Task details:
Copy exactly the lines from the one containing "Answer: modulus of elasticity in shear 216" through the last line of the records, both included, and nothing more.

Saved data entries:

☆ ☆ ☆ ☆ ☆ ☆ ☆

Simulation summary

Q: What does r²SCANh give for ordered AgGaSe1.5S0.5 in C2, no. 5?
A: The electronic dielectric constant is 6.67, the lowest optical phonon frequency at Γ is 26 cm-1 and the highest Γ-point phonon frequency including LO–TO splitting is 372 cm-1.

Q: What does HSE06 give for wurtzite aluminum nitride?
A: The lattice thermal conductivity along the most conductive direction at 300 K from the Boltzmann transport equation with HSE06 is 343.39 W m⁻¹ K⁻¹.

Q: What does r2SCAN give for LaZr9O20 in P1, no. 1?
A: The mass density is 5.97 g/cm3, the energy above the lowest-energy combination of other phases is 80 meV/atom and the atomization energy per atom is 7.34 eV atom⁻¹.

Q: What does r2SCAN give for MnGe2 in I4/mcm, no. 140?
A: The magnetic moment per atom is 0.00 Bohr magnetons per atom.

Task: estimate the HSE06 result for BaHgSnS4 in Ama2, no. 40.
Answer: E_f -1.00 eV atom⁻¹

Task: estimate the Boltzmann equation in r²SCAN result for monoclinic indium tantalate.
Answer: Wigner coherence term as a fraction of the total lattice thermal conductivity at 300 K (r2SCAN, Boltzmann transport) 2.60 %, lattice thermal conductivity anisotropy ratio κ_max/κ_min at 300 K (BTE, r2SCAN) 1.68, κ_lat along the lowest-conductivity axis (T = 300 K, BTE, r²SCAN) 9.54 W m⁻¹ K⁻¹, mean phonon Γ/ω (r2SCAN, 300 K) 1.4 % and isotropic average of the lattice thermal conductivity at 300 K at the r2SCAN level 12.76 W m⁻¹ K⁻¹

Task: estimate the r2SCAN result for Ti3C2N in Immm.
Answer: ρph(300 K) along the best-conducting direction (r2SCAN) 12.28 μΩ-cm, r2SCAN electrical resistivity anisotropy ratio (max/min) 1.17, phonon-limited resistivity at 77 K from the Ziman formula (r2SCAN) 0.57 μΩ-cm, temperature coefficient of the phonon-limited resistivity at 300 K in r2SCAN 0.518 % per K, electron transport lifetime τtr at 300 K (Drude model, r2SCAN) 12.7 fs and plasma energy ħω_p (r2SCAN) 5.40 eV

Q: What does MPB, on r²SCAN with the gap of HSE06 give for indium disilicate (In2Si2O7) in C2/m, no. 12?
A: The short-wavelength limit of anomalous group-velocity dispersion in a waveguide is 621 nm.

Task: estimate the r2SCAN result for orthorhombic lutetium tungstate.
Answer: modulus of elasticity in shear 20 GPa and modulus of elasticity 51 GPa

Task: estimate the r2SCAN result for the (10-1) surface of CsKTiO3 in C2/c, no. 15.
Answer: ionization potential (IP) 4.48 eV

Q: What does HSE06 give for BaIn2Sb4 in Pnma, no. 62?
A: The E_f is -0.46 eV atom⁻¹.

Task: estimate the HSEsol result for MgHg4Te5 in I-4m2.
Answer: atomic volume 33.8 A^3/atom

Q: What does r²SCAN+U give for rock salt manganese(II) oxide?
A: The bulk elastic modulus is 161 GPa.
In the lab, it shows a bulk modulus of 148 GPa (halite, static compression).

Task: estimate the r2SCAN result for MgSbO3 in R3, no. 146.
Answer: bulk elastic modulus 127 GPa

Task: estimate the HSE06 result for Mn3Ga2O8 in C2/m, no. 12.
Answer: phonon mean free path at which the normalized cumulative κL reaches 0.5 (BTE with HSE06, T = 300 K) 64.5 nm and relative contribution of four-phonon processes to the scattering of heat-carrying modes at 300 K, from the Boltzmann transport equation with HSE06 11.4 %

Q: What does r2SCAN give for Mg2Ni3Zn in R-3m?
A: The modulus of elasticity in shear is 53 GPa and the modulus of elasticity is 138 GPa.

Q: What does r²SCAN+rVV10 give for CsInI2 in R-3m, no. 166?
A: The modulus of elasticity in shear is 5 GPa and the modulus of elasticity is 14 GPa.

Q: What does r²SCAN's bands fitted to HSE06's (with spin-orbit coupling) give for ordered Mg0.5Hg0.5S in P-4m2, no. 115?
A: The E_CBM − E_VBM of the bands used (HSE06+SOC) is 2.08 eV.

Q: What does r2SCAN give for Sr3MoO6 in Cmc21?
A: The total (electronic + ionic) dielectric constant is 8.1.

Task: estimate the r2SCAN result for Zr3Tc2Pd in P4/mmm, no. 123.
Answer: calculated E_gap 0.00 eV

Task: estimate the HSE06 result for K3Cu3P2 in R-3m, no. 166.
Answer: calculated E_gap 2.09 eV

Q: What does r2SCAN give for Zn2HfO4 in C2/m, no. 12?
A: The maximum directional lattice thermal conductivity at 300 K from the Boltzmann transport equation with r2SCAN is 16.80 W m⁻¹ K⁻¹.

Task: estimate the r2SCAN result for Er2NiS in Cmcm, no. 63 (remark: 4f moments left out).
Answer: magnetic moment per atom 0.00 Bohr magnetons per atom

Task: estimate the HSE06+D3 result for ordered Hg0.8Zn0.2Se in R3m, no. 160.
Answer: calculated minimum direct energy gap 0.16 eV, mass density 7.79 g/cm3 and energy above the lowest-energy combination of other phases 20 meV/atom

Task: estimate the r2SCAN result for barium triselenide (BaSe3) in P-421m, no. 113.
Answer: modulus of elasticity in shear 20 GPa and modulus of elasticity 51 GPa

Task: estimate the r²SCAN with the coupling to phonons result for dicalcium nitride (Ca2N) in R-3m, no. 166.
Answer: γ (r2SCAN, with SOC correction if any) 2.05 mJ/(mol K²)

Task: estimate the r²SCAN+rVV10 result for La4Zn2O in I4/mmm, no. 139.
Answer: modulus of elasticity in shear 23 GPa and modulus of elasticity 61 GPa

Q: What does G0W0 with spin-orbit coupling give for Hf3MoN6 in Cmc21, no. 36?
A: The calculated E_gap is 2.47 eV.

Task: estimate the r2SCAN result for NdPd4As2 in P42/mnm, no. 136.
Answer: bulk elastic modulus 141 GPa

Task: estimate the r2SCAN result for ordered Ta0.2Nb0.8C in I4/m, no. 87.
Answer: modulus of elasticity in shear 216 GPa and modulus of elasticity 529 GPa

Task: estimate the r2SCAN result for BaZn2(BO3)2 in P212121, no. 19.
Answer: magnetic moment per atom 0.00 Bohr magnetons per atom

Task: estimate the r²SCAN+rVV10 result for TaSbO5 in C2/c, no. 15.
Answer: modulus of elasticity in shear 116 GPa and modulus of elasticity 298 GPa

☆ ☆ ☆ ☆ ☆ ☆ ☆

Solution below:
Answer: modulus of elasticity in shear 216 GPa and modulus of elasticity 529 GPa

Task: estimate the r2SCAN result for BaZn2(BO3)2 in P212121, no. 19.
Answer: magnetic moment per atom 0.00 Bohr magnetons per atom

Task: estimate the r²SCAN+rVV10 result for TaSbO5 in C2/c, no. 15.
Answer: modulus of elasticity in shear 116 GPa and modulus of elasticity 298 GPa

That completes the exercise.